ACTIVITY.
Give back, unchanged, each line from the one containing "r²SCAN, -, 1.52" through the last line of the entries below.

[Excerpts from a dataset]
| formula | symmetry | method | real part of the dielectric constant at a wavelength of 633 nm | ε″(633 nm) |
|---|---|---|---|---|
| AgCdSb | F-43m, No. 216 | r2SCAN+rVV10 | 17 | 23 |
| ZrCo4Ni | F-43m, No. 216 | r²SCAN | -1.9 | 24 |
| Sc2ZrIn3 | P4/mmm, No. 123 | r²SCAN | 5.1 | 17 |
| TbMn6Sn6 | P6/mmm, No. 191 | r²SCAN | -3.8 | 19 |
| Sr2CaLaSe4 | P2/m, No. 10 | r2SCAN+rVV10 | 2.8 | 0.65 |
| YRhGa4Al | P4/mmm | r²SCAN | 0.17 | 22 |
| Ca3NiPt8 | R-3m, No. 166 | r²SCAN | -11 | 21 |
| D022 TaNi3 | - | r²SCAN | 19 | 27 |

DFT results

formula, space group, system, method, remark, E_surf [J/m^2]
LiAlTe2(102) surface, "I-42d, No. 122", -, r2SCAN+rVV10, -, 0.51
Cs2TeO4(102) surface, "Pnma, No. 62", -, r2SCAN+rVV10, -, 0.32
Hf4NiIr(321) surface, "I422, No. 97", -, r²SCAN, -, 2.09
MoN(10-10) surface, "P63/mmc, No. 194", -, r²SCAN, -, 2.22
PrCrSe3(103) surface, "Pnma, No. 62", -, r2SCAN+rVV10, -, 0.94
Sc5OsZn4(11-20) surface, "R-3m, No. 166", -, r²SCAN, -, 1.52
ScHf2NbCo8(11-26) surface, "R3m, No. 160", -, r²SCAN, -, 2.42
Zr3N2, R-3c, (11-26) surface, r2SCAN+rVV10, -, 2.45
Zr2Ge(312) surface, "I4/mcm, No. 140", -, r²SCAN, -, 1.99
Cu2CdSnTe3S, Cm, (100) surface, r2SCAN+rVV10, may be polar, 0.50
Mg4ZrPd15(001) surface, "P4/mmm, No. 123", -, r²SCAN, -, 1.51
Nb3Mo13(01-11) surface, "R-3m, No. 166", -, r²SCAN, -, 3.18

TASK RESULT.
Sc5OsZn4(11-20) surface, "R-3m, No. 166", -, r²SCAN, -, 1.52
ScHf2NbCo8(11-26) surface, "R3m, No. 160", -, r²SCAN, -, 2.42
Zr3N2, R-3c, (11-26) surface, r2SCAN+rVV10, -, 2.45
Zr2Ge(312) surface, "I4/mcm, No. 140", -, r²SCAN, -, 1.99
Cu2CdSnTe3S, Cm, (100) surface, r2SCAN+rVV10, may be polar, 0.50
Mg4ZrPd15(001) surface, "P4/mmm, No. 123", -, r²SCAN, -, 1.51
Nb3Mo13(01-11) surface, "R-3m, No. 166", -, r²SCAN, -, 3.18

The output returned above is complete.